■ WHAT TO DO: Look through the data below for the line with "Co2Fe0.94Cr0.06Si is 240 11.14 51 243" and the line with "HfZrMoC3 is 430 11.83 15.1 255", then output those two and all lines in between, exactly as written.

■ SUPPLIED DATA:
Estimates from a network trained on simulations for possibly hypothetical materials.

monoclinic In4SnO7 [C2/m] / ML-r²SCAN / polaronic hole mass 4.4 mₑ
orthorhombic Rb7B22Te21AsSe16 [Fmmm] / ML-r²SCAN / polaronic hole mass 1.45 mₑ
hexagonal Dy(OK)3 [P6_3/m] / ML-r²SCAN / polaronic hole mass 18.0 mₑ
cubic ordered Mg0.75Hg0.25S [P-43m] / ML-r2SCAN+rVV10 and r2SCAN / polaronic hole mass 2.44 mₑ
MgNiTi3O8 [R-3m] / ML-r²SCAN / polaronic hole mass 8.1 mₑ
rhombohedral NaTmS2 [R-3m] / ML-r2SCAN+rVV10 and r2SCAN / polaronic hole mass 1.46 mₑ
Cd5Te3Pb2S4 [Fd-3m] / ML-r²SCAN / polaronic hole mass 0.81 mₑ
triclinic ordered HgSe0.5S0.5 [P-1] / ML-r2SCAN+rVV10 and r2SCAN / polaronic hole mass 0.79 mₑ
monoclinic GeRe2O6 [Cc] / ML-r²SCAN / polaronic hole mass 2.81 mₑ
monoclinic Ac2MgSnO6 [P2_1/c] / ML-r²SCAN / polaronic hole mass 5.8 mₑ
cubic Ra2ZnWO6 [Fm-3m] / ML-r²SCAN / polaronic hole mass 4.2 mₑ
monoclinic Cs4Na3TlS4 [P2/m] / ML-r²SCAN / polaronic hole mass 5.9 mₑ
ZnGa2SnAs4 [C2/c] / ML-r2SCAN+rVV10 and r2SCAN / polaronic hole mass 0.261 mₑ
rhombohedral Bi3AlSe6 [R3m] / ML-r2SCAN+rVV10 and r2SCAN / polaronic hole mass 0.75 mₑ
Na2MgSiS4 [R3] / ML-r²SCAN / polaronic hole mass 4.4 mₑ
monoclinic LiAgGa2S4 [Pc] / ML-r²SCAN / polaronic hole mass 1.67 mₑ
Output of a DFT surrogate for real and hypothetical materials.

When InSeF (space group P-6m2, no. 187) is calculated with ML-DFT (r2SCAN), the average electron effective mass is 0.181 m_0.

==

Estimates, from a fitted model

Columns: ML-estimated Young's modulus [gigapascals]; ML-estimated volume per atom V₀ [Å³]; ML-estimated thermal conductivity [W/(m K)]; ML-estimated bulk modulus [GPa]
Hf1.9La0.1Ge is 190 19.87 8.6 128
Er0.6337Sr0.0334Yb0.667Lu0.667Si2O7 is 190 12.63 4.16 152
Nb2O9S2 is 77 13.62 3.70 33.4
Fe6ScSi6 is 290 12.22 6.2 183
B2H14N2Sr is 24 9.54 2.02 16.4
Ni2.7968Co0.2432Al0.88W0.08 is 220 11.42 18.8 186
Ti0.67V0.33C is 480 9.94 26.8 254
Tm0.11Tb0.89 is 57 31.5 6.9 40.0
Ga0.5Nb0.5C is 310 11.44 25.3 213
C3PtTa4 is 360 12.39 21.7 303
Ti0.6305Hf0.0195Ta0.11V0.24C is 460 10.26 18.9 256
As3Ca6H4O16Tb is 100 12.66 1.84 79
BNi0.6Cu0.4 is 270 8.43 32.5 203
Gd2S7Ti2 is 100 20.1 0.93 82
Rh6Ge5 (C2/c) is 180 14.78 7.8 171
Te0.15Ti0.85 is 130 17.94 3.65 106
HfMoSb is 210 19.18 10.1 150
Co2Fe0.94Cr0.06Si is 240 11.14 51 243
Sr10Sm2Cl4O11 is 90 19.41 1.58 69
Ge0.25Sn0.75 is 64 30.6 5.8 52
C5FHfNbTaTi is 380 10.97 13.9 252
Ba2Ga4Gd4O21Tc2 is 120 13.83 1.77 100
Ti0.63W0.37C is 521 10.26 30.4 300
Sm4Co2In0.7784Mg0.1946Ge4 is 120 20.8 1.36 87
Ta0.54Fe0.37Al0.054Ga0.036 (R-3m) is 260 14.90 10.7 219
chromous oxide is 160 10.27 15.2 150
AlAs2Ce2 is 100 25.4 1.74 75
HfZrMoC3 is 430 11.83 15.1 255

==

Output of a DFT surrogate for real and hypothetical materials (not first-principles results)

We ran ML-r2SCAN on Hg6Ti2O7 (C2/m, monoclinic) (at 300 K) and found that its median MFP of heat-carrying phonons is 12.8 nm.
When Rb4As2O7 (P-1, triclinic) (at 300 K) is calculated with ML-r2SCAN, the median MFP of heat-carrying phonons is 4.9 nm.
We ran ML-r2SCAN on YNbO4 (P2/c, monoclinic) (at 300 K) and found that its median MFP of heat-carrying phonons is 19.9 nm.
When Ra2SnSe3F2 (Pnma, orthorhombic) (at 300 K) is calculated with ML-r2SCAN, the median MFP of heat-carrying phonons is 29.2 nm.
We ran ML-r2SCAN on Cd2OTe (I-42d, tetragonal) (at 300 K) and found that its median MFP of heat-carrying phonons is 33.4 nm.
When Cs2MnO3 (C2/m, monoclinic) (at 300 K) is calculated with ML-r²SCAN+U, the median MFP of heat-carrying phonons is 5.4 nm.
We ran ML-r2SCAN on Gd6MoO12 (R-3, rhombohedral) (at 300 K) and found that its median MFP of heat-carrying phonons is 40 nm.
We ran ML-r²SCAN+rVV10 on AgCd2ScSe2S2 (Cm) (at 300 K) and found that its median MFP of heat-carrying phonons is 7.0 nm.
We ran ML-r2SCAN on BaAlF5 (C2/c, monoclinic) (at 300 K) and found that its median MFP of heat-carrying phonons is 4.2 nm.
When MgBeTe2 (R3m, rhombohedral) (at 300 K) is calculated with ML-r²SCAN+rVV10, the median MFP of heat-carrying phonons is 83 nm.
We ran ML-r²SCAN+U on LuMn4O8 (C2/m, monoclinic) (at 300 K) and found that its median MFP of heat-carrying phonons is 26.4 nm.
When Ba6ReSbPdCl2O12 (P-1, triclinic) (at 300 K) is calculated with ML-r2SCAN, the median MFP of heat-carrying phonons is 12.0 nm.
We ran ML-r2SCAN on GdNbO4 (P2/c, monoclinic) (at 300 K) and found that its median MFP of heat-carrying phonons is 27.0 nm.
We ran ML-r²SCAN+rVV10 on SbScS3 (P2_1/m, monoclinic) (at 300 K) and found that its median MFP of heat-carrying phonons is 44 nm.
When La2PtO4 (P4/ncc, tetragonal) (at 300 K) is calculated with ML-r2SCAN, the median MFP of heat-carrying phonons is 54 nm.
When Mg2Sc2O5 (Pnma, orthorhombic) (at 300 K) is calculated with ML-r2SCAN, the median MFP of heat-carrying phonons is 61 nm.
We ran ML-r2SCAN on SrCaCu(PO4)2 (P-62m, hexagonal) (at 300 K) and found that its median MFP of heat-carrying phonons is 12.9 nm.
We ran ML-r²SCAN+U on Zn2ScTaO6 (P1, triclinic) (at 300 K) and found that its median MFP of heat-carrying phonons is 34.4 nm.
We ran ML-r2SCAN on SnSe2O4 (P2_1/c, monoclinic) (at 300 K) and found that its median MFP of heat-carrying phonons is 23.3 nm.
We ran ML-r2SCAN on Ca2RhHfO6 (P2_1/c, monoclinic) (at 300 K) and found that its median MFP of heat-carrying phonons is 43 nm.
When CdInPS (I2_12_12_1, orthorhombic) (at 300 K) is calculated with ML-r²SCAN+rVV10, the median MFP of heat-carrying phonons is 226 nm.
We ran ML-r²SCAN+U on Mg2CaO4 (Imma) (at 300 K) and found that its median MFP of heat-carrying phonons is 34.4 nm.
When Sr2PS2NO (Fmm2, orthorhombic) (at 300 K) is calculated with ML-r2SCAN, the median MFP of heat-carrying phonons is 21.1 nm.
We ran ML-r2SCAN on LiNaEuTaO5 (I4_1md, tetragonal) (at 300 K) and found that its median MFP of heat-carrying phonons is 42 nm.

■ YOUR SOLUTION:
Co2Fe0.94Cr0.06Si is 240 11.14 51 243
Sr10Sm2Cl4O11 is 90 19.41 1.58 69
Ge0.25Sn0.75 is 64 30.6 5.8 52
C5FHfNbTaTi is 380 10.97 13.9 252
Ba2Ga4Gd4O21Tc2 is 120 13.83 1.77 100
Ti0.63W0.37C is 521 10.26 30.4 300
Sm4Co2In0.7784Mg0.1946Ge4 is 120 20.8 1.36 87
Ta0.54Fe0.37Al0.054Ga0.036 (R-3m) is 260 14.90 10.7 219
chromous oxide is 160 10.27 15.2 150
AlAs2Ce2 is 100 25.4 1.74 75
HfZrMoC3 is 430 11.83 15.1 255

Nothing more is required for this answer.